» ASSIGNED TASK: Copy out the lines below that hold the word "rhombohedral".

» DATA TO PROCESS:

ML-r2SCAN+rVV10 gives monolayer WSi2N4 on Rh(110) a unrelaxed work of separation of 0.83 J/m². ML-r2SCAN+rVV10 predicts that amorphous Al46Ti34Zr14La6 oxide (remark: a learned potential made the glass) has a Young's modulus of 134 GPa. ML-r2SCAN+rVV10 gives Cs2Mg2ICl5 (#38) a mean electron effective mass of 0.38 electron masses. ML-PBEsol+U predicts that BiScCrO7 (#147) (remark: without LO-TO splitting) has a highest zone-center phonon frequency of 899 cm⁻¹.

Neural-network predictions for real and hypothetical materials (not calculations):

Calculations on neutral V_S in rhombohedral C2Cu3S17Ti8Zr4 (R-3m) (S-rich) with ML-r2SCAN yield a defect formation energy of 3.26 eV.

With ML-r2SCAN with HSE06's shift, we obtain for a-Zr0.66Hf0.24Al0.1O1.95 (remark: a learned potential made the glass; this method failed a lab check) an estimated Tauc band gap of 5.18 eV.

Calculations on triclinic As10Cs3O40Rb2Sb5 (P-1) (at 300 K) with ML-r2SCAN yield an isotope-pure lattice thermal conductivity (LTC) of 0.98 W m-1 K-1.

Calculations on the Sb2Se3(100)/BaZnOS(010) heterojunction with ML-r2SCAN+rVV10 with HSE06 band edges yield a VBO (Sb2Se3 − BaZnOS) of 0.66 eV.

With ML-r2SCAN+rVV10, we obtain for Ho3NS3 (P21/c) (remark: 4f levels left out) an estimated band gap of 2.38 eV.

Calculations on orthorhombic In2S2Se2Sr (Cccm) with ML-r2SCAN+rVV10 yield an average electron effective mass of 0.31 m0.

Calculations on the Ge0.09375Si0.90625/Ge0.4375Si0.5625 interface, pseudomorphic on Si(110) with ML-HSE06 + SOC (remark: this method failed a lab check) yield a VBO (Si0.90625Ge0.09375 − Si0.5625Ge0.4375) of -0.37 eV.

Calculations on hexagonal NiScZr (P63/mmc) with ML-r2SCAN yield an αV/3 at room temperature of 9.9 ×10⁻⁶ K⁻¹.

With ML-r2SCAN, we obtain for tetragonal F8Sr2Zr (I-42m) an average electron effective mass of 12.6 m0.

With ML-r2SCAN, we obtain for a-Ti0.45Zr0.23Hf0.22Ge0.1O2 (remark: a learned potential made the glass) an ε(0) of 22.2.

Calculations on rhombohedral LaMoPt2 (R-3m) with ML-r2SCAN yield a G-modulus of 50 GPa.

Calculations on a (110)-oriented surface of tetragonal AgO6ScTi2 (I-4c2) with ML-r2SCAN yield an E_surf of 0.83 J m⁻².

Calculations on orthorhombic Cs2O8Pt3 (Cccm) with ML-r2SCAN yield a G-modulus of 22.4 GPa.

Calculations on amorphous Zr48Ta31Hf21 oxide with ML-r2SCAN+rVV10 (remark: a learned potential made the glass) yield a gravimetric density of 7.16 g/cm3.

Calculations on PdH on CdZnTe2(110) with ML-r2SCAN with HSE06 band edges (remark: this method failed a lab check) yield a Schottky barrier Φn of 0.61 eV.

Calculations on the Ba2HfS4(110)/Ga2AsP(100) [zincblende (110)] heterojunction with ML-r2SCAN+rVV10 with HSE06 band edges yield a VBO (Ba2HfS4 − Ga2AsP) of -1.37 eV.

» RESULT:
Calculations on neutral V_S in rhombohedral C2Cu3S17Ti8Zr4 (R-3m) (S-rich) with ML-r2SCAN yield a defect formation energy of 3.26 eV.
Calculations on rhombohedral LaMoPt2 (R-3m) with ML-r2SCAN yield a G-modulus of 50 GPa.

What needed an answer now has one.